• EXERCISE OBJECTIVE
Return every record below exactly.

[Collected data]
Calculations on Mo(C6H6)2 adsorbed on a full inhibitor layer of butanethiol (bound by BuSH → C4H9S* + ½ H2; 5.6 per nm²) on TiN (100), bare (supercell area of 1.78 nm²) with rev-vdW-DF2//r²SCAN+rVV10 (remark: not checked against measurements; a structure isn't fully relaxed; its electronic state is in doubt; the reference layer relaxed to a lower form) yield a molecular ΔE_ads (negative for binding) of -0.31 eV.
With harmonic transition-state theory on r²SCAN+rVV10//rev-vdW-DF2, we obtain for the reaction CH3N(CH3)CH2C(CH2)O* + O* → CH3N(CH2)CH2C(CH2)O* + OH* on Cu(111) (remark: the same calculation in rev-vdW-DF2 missed its lab check on barriers) a base-10 logarithm of the per-site forward rate constant in s⁻¹ at 200 °C and unit coverages of 2.2, a base-10 logarithm of the per-site forward rate constant in s⁻¹ at 300 °C and unit coverages of 4.0, a base-10 logarithm of the per-site forward rate constant in s⁻¹ at 400 °C and unit coverages of 5.3 and a log10(k_rev/s⁻¹) at 300 °C, per site at unit coverages of 4.4.
Calculations on the gas-phase reaction SeH(SH) → SeH + SH with ωB97M-V//PBE0-D3(BJ) (remark: not checked against measurements) yield an enthalpy of bond dissociation at 298 K of 231.5 kJ mol⁻¹, a reaction free energy at 298 K and 1 bar of 195 kJ mol⁻¹, a reaction free energy at 500 K and 1 bar of 169 kJ mol⁻¹ and a reaction free energy at 700 K and 1 bar of 144 kJ mol⁻¹.
With DFT-r2SCAN, we obtain for a free-standing 1.71 nm thick (110) film of NiSi2 in Fm-3m (9 atomic layers) a relaxed d_1,2 (top layer = 1) of 1.896 Å, a relaxed d_2,3 (top layer = 1) of 1.911 Å and a relaxed d_3,4 (top layer = 1) of 1.896 Å.
Calculations on a free-standing (100) film of 2 cation layers cut from polar orthorhombic (Pca21) HfO2 (polar axis c, with 2 H2O taken up on each face per 25 Å² cell) with HSE06 on r²SCAN+rVV10 geometries (remark: not checked against measurements; sensitive to the arrangement of H; the k-mesh can miss a band edge) yield a depth of the bulk conduction band minimum below the mean vacuum level of the two faces of 0.69 eV.
Calculations on substitutional magnesium on the tin site (Mg_Sn) in rutile tin dioxide in P42/mnm (charge -1, spin 1/2, about Cs symmetry, nucleus: Sn with 6 O at 2.01 to 2.08 Å, 4.66 Å from the atom with the most spin) with DFT-HSE06 yield an integrated spin magnetization in the atom's Voronoi volume of 0.000 electrons.
Calculations on the reaction AlH3(N(CH3)3)* → AlH3* + N(CH3)3* on Al/Sc-terminated Al3Sc(111) precovered with 16.4 Al per nm² (A = 1.16 nm²) with RPBE//rev-vdW-DF2 (remark: the surface itself rearranges; the layer rearranges into a lower form than its reference; only an estimate, as no saddle converged) yield an activation energy (Ea) relative to the adsorbed reactant state of 0.55 eV, a transition-state energy relative to the gas-phase reactant of 0.06 eV and a transition-state energy relative to that on the clean surface, both referenced to the gas phase of 0.24 eV.
Calculations on tetragonal (P42/nmc) ZrO2 with Sc on 9.38% of the cation sites and V on 9.38% of the cation sites (stress-free, one quasi-random Zr26Sc3V3O64 cell) with DFT-PBEsol (remark: not checked against measurements) yield a computed E_gap (counting any defect levels) of 2.3 eV.
Calculations on an O atom (bonded to 1 In and 2 Ga; 3.23 Å from the defect) at an O vacancy holding two H (charge +2; as one H on metal and a hydroxyl; the missing O was bonded to 2 Ga and 1 Zn; nearest metals Ga at 1.7 Å, Zn at 1.9 Å, Ga at 2.5 Å, Ga at 3.1 Å and In at 3.5 Å) in amorphous In-Ga-Zn oxide (In:Ga:Zn = 1:3:2) with HSE06 on r²SCAN geometries (remark: such values missed their lab check; a learned potential made the glass) yield a C_Q(¹⁷O) of 4.81 MHz.
Calculations on a 180° domain wall on the (010) plane of Pca2_1 Hf0.929Si0.071O2 (tetragonal pattern flipped at the wall, polar layers unshifted, local structure as in the Pbca phase, one random solid-solution snapshot, N = 168 sites) with r²SCAN+rVV10 (remark: not checked against measurements) yield a domain wall energy density of 13 mJ/m².
With rev-vdW-DF2, we obtain for O* on Mo(110) with 3.6 pre-adsorbed Br* per nm² (A = 1.12 nm²) a closest O(ads)–Mo(surf) contact of 2.02 Å.
Calculations on an S vacancy near the interface of amorphous SiO2 on monolayer MoS2 (z = 1.5 Å into the ML MoS2 from interface 2, site with 3 Mo nearest neighbours) with HSE06+D3(BJ) (remark: one site in one model; shallow levels aren't counted; a nearby site is lower; the defect moves or rebonds away from this site; a broken-symmetry spin state) yield a stable defect charge at EF = EV of 1L-MoS2 of 1 e and a charge state with the lowest formation energy for EF at the CBM of ML MoS2 of -1 e.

• WRITTEN SOLUTION
Calculations on Mo(C6H6)2 adsorbed on a full inhibitor layer of butanethiol (bound by BuSH → C4H9S* + ½ H2; 5.6 per nm²) on TiN (100), bare (supercell area of 1.78 nm²) with rev-vdW-DF2//r²SCAN+rVV10 (remark: not checked against measurements; a structure isn't fully relaxed; its electronic state is in doubt; the reference layer relaxed to a lower form) yield a molecular ΔE_ads (negative for binding) of -0.31 eV.
With harmonic transition-state theory on r²SCAN+rVV10//rev-vdW-DF2, we obtain for the reaction CH3N(CH3)CH2C(CH2)O* + O* → CH3N(CH2)CH2C(CH2)O* + OH* on Cu(111) (remark: the same calculation in rev-vdW-DF2 missed its lab check on barriers) a base-10 logarithm of the per-site forward rate constant in s⁻¹ at 200 °C and unit coverages of 2.2, a base-10 logarithm of the per-site forward rate constant in s⁻¹ at 300 °C and unit coverages of 4.0, a base-10 logarithm of the per-site forward rate constant in s⁻¹ at 400 °C and unit coverages of 5.3 and a log10(k_rev/s⁻¹) at 300 °C, per site at unit coverages of 4.4.
Calculations on the gas-phase reaction SeH(SH) → SeH + SH with ωB97M-V//PBE0-D3(BJ) (remark: not checked against measurements) yield an enthalpy of bond dissociation at 298 K of 231.5 kJ mol⁻¹, a reaction free energy at 298 K and 1 bar of 195 kJ mol⁻¹, a reaction free energy at 500 K and 1 bar of 169 kJ mol⁻¹ and a reaction free energy at 700 K and 1 bar of 144 kJ mol⁻¹.
With DFT-r2SCAN, we obtain for a free-standing 1.71 nm thick (110) film of NiSi2 in Fm-3m (9 atomic layers) a relaxed d_1,2 (top layer = 1) of 1.896 Å, a relaxed d_2,3 (top layer = 1) of 1.911 Å and a relaxed d_3,4 (top layer = 1) of 1.896 Å.
Calculations on a free-standing (100) film of 2 cation layers cut from polar orthorhombic (Pca21) HfO2 (polar axis c, with 2 H2O taken up on each face per 25 Å² cell) with HSE06 on r²SCAN+rVV10 geometries (remark: not checked against measurements; sensitive to the arrangement of H; the k-mesh can miss a band edge) yield a depth of the bulk conduction band minimum below the mean vacuum level of the two faces of 0.69 eV.
Calculations on substitutional magnesium on the tin site (Mg_Sn) in rutile tin dioxide in P42/mnm (charge -1, spin 1/2, about Cs symmetry, nucleus: Sn with 6 O at 2.01 to 2.08 Å, 4.66 Å from the atom with the most spin) with DFT-HSE06 yield an integrated spin magnetization in the atom's Voronoi volume of 0.000 electrons.
Calculations on the reaction AlH3(N(CH3)3)* → AlH3* + N(CH3)3* on Al/Sc-terminated Al3Sc(111) precovered with 16.4 Al per nm² (A = 1.16 nm²) with RPBE//rev-vdW-DF2 (remark: the surface itself rearranges; the layer rearranges into a lower form than its reference; only an estimate, as no saddle converged) yield an activation energy (Ea) relative to the adsorbed reactant state of 0.55 eV, a transition-state energy relative to the gas-phase reactant of 0.06 eV and a transition-state energy relative to that on the clean surface, both referenced to the gas phase of 0.24 eV.
Calculations on tetragonal (P42/nmc) ZrO2 with Sc on 9.38% of the cation sites and V on 9.38% of the cation sites (stress-free, one quasi-random Zr26Sc3V3O64 cell) with DFT-PBEsol (remark: not checked against measurements) yield a computed E_gap (counting any defect levels) of 2.3 eV.
Calculations on an O atom (bonded to 1 In and 2 Ga; 3.23 Å from the defect) at an O vacancy holding two H (charge +2; as one H on metal and a hydroxyl; the missing O was bonded to 2 Ga and 1 Zn; nearest metals Ga at 1.7 Å, Zn at 1.9 Å, Ga at 2.5 Å, Ga at 3.1 Å and In at 3.5 Å) in amorphous In-Ga-Zn oxide (In:Ga:Zn = 1:3:2) with HSE06 on r²SCAN geometries (remark: such values missed their lab check; a learned potential made the glass) yield a C_Q(¹⁷O) of 4.81 MHz.
Calculations on a 180° domain wall on the (010) plane of Pca2_1 Hf0.929Si0.071O2 (tetragonal pattern flipped at the wall, polar layers unshifted, local structure as in the Pbca phase, one random solid-solution snapshot, N = 168 sites) with r²SCAN+rVV10 (remark: not checked against measurements) yield a domain wall energy density of 13 mJ/m².
With rev-vdW-DF2, we obtain for O* on Mo(110) with 3.6 pre-adsorbed Br* per nm² (A = 1.12 nm²) a closest O(ads)–Mo(surf) contact of 2.02 Å.
Calculations on an S vacancy near the interface of amorphous SiO2 on monolayer MoS2 (z = 1.5 Å into the ML MoS2 from interface 2, site with 3 Mo nearest neighbours) with HSE06+D3(BJ) (remark: one site in one model; shallow levels aren't counted; a nearby site is lower; the defect moves or rebonds away from this site; a broken-symmetry spin state) yield a stable defect charge at EF = EV of 1L-MoS2 of 1 e and a charge state with the lowest formation energy for EF at the CBM of ML MoS2 of -1 e.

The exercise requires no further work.